◆ **Instructions to follow**: Output exactly the lines from the one containing "ML-r²SCAN run on Ta12Ga3Cu4Ge4" to the last line of the material, inclusive, and nothing more.

◆ **Exercise data**:
Approximate values from a learned model for materials that may not exist (not calculations).

ML-r²SCAN+rVV10 with HSE06 band edges run on Pt(111) coating on KCl(001) (rock salt type) finished: Schottky barrier Φn = 3.7 eV
ML-r²SCAN run on W3C/HfSiO4 (remark: a learned potential made the glass; this method failed a lab check) finished: effective work function of the metal on the dielectric = 4.3 eV
ML-r²SCAN run on amorphous Mn49B35W16 (remark: a learned potential made the glass; the modulus is about 15% above a fully relaxed glass's) finished: elastic modulus (E) = 207 GPa
ML-r²SCAN+rVV10 run on 1L-MoS2 on a ZrSiSe electrode finished: unrelaxed separation energy per unit area = 0.3 J m-2
ML-r²SCAN+rVV10, quasi-harmonic to first order run on Gd4SiS3 (R-3m, No. 166) finished: mean linear thermal expansion coefficient at room temperature from r2SCAN = 11 ppm/°C
ML-r²SCAN run on Al host with Mg solute at T = 900 K finished: ΔG_seg (bulk → GB) = -0.3 eV
ML-HSE06 run on AlRbCl4 (Pnma, No. 62), lanthanum incorporated on the aluminum sublattice (LaAl) (remark: further charges may be stable) finished: (0/−1) defect level above the top of the valence band = 6.4 eV
ML-r²SCAN run on non-crystalline 54Al2O3-46K2O (mol%) (remark: a learned potential made the glass) finished: total dielectric constant (electronic + ionic) = 8
ML-r²SCAN+rVV10 run on non-crystalline Cr67H33 (ρ = 2.897 g/cm³) (remark: a learned potential made the glass) finished: elastic modulus (E) = 293 GPa
ML-r²SCAN run on TcNiMg5 (Cmcm), neutral Tc vacancy, Tc-rich finished: energy of formation = 1.3 eV
ML-r²SCAN+rVV10 run on Pm-3m Ti3AlN(100) on a P4/mmm NbRu(101) substrate (remark: this method failed a lab check) finished: work per unit area to separate the interface into two free surfaces = 4.2 J m-2
ML-HSE06 run on SrMnS2O8 (R-3, No. 148), (10-11) facet, from the bulk band edges finished: VBM depth below vacuum = 7.9 eV
ML-GGA-PBEsol run on In3Nb2Zr8Yb3 (I4/mcm, No. 140) finished: resistivity ρ at 300 K = 145 micro-ohm cm
ML-r²SCAN+U run on Mg6Mn5GeO18 (P4332) finished: formation energy = -2.4 eV atom⁻¹
ML-r²SCAN run on Ta12Ga3Cu4Ge4 (Cmmm), (131) surface finished: surface energy = 2.2 J m-2
ML-r²SCAN run on Cd4BeS5 (I-4), at 300 K finished: lattice contribution to thermal conductivity in the isotopically pure limit = 6 W m-1 K-1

◆ **Exercise solution**:
ML-r²SCAN run on Ta12Ga3Cu4Ge4 (Cmmm), (131) surface finished: surface energy = 2.2 J m-2
ML-r²SCAN run on Cd4BeS5 (I-4), at 300 K finished: lattice contribution to thermal conductivity in the isotopically pure limit = 6 W m-1 K-1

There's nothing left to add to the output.